Lines below starting with the line with "1.592 | 50.05 |" and going on through the line with "0.856 | 12.203 |" must be output exactly; the rest of the records must be left out.

» Data supplied
#####

| 100 | 7.37 to 7.42 | 0.21 | 0.03 | 0.891 | Sb 51% |
| 101 | 7.40 to 7.51 | 0.19 | 0.05 | 0.890 | Sb 51% |
| 102 | 7.49 to 7.57 | 0.11 | 0.04 | 0.887 | Br 52% |
| 103 | 7.55 to 7.66 | 0.14 | 0.04 | 0.885 | Br 51% |
| 104 | 7.64 to 7.77 | 0.18 | 0.04 | 0.883 | Br 50% |
| 105 | 7.70 to 7.79 | 0.18 | 0.04 | 0.881 | Sb 51% |
| 106 | 7.75 to 7.93 | 0.16 | 0.03 | 0.880 | Sb 53% |
| 107 | 9.06 to 9.07 | −0.06 | 0.00 | 0.842 | Br 99% |
| 108 | 9.14 to 9.17 | −0.14 | 0.01 | 0.839 | Br 99% |

The volume Grüneisen parameters of 2,500 modes of S7 picked at random from the mesh, of which 9 lie outside the plot. A positive one softens as the crystal swells. Modes with a negative one hold 3.3% of the heat capacity at 300 K.

#### Expansion to first order

Warming at a fixed cell builds up a thermal pressure, positive in compression, whose slope with temperature is Σ c·γᵢ/V over the modes, where c is a mode's heat capacity. Letting the cell yield turns that into α = S·Σ c·γ/V. At 300 K, Cv = 2.9061 k per atom and V = 34.502 Å³ per atom, so Cv/V = 1.1629 MPa/K.

| Direction | γ, weighted by heat capacity | Thermal pressure's slope (MPa/K) | α (10⁻⁶/K) |
| --- | --- | --- | --- |
| xx | 1.676 | 1.949 | 82.19 |
| yy | 1.243 | 1.446 | 23.27 |
| zz | 1.369 | 1.592 | 50.05 |
| yz | −0.012 | −0.013 | −29.34 |
| xz | 0.071 | 0.083 | −7.53 |
| xy | −0.017 | −0.020 | −7.87 |

The first three add up to a volume coefficient of 155.5×10⁻⁶/K, and the shears are engineering strains. The tensor's principal values are 16.4, 56.4, 82.7×10⁻⁶/K. Zero-point motion alone swells the static cell by 0.60% in volume. The heat capacity at constant pressure adds T·V·α·C·α, which is 0.2050 k per atom at 300 K.

| T (K) | γ = αBV/Cv | α along a (10⁻⁶/K) | along b | along c | α volume | Volume over the static one (%) | Cp (J/(K mol of atoms)) |
| --- | --- | --- | --- | --- | --- | --- | --- |
| 30 | 2.292 | 57.21 | 38.06 | 18.43 | 99.04 | 0.748 | 9.497 |
| 40 | 2.100 | 65.82 | 45.05 | 21.94 | 116.25 | 0.856 | 12.203 |
| 50 | 1.959 | 70.97 | 49.44 | 24.19 | 126.99 | 0.978 | 14.335 |
| 75 | 1.734 | 77.08 | 55.02 | 27.34 | 140.80 | 1.315 | 18.070 |
| 100 | 1.609 | 79.47 | 57.41 | 28.94 | 146.94 | 1.676 | 20.428 |
| 125 | 1.537 | 80.59 | 58.62 | 29.87 | 150.16 | 2.048 | 21.982 |
| 150 | 1.492 | 81.20 | 59.31 | 30.45 | 152.04 | 2.426 | 23.051 |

#####

» Answer for this exercise
| zz | 1.369 | 1.592 | 50.05 |
| yz | −0.012 | −0.013 | −29.34 |
| xz | 0.071 | 0.083 | −7.53 |
| xy | −0.017 | −0.020 | −7.87 |

The first three add up to a volume coefficient of 155.5×10⁻⁶/K, and the shears are engineering strains. The tensor's principal values are 16.4, 56.4, 82.7×10⁻⁶/K. Zero-point motion alone swells the static cell by 0.60% in volume. The heat capacity at constant pressure adds T·V·α·C·α, which is 0.2050 k per atom at 300 K.

| T (K) | γ = αBV/Cv | α along a (10⁻⁶/K) | along b | along c | α volume | Volume over the static one (%) | Cp (J/(K mol of atoms)) |
| --- | --- | --- | --- | --- | --- | --- | --- |
| 30 | 2.292 | 57.21 | 38.06 | 18.43 | 99.04 | 0.748 | 9.497 |
| 40 | 2.100 | 65.82 | 45.05 | 21.94 | 116.25 | 0.856 | 12.203 |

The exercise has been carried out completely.